• _WHAT YOU NEED TO DO_
Locate the lines of the listing below that hold "RPBE", then copy each of them.

• _RECORDS FOR THE TASK_
Segment Open
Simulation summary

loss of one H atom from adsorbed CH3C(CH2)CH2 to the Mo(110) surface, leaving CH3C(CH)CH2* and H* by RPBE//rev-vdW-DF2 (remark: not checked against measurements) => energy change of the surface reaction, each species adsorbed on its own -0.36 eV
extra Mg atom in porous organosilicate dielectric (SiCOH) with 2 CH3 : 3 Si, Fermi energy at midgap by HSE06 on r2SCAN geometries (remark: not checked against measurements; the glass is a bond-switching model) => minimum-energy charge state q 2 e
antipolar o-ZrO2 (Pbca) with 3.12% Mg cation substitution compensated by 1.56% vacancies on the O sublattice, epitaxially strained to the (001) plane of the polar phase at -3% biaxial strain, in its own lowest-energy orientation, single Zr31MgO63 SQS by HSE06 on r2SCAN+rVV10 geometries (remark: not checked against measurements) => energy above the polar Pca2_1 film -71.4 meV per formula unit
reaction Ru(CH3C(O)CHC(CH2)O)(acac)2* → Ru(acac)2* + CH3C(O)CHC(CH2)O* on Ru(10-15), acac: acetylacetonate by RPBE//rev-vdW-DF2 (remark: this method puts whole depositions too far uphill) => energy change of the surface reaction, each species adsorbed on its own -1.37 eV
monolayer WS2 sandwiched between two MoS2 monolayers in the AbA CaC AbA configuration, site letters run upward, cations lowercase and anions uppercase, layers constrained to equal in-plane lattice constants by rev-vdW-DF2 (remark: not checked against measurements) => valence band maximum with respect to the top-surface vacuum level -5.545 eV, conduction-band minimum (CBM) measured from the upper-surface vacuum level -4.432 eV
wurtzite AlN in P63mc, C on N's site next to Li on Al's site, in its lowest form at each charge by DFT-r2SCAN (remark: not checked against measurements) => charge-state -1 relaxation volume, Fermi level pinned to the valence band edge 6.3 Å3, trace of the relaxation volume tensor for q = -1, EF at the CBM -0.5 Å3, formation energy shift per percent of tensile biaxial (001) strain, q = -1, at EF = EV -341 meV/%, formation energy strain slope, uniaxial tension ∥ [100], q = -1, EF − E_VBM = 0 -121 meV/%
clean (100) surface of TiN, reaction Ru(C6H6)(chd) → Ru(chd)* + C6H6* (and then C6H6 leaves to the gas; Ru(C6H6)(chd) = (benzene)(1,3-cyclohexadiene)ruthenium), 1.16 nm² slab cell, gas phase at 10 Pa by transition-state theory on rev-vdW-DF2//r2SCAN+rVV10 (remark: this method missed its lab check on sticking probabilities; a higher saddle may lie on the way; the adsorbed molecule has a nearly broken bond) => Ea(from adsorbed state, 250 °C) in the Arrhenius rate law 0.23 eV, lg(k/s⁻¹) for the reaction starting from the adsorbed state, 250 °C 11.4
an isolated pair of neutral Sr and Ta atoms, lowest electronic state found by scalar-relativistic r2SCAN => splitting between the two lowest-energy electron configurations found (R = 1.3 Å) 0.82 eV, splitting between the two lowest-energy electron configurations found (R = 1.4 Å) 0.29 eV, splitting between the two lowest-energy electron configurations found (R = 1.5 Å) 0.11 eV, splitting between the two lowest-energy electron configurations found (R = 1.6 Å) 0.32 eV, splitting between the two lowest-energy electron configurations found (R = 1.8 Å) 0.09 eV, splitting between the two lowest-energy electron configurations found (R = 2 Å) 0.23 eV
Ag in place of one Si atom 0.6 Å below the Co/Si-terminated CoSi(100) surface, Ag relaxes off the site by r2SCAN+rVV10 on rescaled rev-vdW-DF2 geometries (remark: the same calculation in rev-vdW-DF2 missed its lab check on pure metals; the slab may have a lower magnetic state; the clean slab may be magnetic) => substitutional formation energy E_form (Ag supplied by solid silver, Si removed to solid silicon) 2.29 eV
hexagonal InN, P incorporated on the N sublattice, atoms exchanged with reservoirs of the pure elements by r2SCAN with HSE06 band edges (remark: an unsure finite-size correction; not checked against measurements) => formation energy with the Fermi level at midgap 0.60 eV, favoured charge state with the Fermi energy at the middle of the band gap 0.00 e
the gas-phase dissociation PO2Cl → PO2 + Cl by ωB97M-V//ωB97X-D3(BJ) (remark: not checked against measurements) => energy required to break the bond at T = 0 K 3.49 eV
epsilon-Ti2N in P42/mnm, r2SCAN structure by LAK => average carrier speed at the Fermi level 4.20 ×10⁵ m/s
Segment Closed
• _ANSWER TO THIS PROBLEM_
loss of one H atom from adsorbed CH3C(CH2)CH2 to the Mo(110) surface, leaving CH3C(CH)CH2* and H* by RPBE//rev-vdW-DF2 (remark: not checked against measurements) => energy change of the surface reaction, each species adsorbed on its own -0.36 eV
reaction Ru(CH3C(O)CHC(CH2)O)(acac)2* → Ru(acac)2* + CH3C(O)CHC(CH2)O* on Ru(10-15), acac: acetylacetonate by RPBE//rev-vdW-DF2 (remark: this method puts whole depositions too far uphill) => energy change of the surface reaction, each species adsorbed on its own -1.37 eV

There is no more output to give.